• **Work to complete**: Tell me how many lines in the entries below contain the word "polarizations"; reply with the number and nothing else.

• **Supplied entries**:
Calculated properties

PET-MAD-S 1.6 (machine-learned potential) gives Ag3Zn2 (R-3m) a bulk modulus B of 87 GPa.

DFT (PBEsol) gives Li3Ag (I4/mmm) a bulk modulus B of 29 GPa.

SevenNet-0 (machine-learned potential) predicts that SnZnO3 (R32, #155) has a bulk modulus B of 153 GPa.

GFN1-xTB (tight binding) gives zincblende AlP (F-43m, #216) a bulk modulus B of 70 GPa. In experiments on it, the bulk modulus is 95 GPa.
{"compound": "Y4BiSeS2", "space_group": "P2/m, #10", "method": "r²SCAN", "unscreened free-carrier plasma energy ħω_p [eV]": 3.25, "minimum unscreened ħω_p over polarizations [eV]": 2.58, "lowest-energy plasmon [eV]": 16.53, "solar absorptivity of the opaque material [%]": 54, "light transmittance τv of a 10 nm layer [%]": 52, "hyperbolic bandwidth [eV]": 0.01}
{"compound": "Ba2PtAg2", "space_group": "C2/m, #12", "method": "r²SCAN", "unscreened free-carrier plasma energy ħω_p [eV]": 2.80, "minimum unscreened ħω_p over polarizations [eV]": 2.45, "solar absorptivity of the opaque material [%]": 53, "light transmittance τv of a 10 nm layer [%]": 41, "hyperbolic bandwidth [eV]": 0.00, "interband ε2 averaged over 800–2500 nm": 20}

• **Task solution**: 2